Copy exactly the lines of the records below, and only those lines, beginning with the line that contains "energy -1.6 eV/atom" and ending with the line that contains "0.37 per eV per atom".

- _DATASET EXTRACT_:

%%

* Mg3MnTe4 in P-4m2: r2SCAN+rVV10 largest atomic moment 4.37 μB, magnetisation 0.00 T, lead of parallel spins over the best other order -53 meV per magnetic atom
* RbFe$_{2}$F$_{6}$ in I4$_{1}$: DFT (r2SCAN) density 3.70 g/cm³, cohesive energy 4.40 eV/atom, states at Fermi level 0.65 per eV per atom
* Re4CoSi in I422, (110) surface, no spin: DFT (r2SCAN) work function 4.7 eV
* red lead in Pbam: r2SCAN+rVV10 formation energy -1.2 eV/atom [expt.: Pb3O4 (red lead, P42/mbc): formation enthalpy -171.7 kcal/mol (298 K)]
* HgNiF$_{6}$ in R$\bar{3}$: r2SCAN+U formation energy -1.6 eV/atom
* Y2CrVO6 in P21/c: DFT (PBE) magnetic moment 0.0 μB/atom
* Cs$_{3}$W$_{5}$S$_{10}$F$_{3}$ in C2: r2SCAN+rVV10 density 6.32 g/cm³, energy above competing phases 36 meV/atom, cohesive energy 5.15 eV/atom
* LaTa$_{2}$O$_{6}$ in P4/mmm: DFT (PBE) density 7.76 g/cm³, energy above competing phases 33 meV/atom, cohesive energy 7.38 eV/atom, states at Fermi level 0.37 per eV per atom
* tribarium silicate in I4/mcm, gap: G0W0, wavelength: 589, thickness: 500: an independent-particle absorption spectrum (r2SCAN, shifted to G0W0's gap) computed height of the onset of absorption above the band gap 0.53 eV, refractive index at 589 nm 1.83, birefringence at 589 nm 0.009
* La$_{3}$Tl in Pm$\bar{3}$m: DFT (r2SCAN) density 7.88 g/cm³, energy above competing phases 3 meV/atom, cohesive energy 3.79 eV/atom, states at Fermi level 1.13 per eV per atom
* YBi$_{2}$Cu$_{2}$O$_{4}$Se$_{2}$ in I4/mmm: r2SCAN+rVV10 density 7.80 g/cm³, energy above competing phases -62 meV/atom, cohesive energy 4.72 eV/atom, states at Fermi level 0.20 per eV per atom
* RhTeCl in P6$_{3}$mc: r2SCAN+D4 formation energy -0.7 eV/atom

%%
%%

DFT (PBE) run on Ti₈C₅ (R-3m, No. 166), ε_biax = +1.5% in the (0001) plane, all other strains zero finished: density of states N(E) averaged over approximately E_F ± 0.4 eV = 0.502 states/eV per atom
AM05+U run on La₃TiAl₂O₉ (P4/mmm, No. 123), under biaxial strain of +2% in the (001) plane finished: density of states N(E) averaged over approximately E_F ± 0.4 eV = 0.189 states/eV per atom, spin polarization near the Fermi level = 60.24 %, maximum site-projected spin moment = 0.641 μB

%%

- _ANSWER BOX_:
* HgNiF$_{6}$ in R$\bar{3}$: r2SCAN+U formation energy -1.6 eV/atom
* Y2CrVO6 in P21/c: DFT (PBE) magnetic moment 0.0 μB/atom
* Cs$_{3}$W$_{5}$S$_{10}$F$_{3}$ in C2: r2SCAN+rVV10 density 6.32 g/cm³, energy above competing phases 36 meV/atom, cohesive energy 5.15 eV/atom
* LaTa$_{2}$O$_{6}$ in P4/mmm: DFT (PBE) density 7.76 g/cm³, energy above competing phases 33 meV/atom, cohesive energy 7.38 eV/atom, states at Fermi level 0.37 per eV per atom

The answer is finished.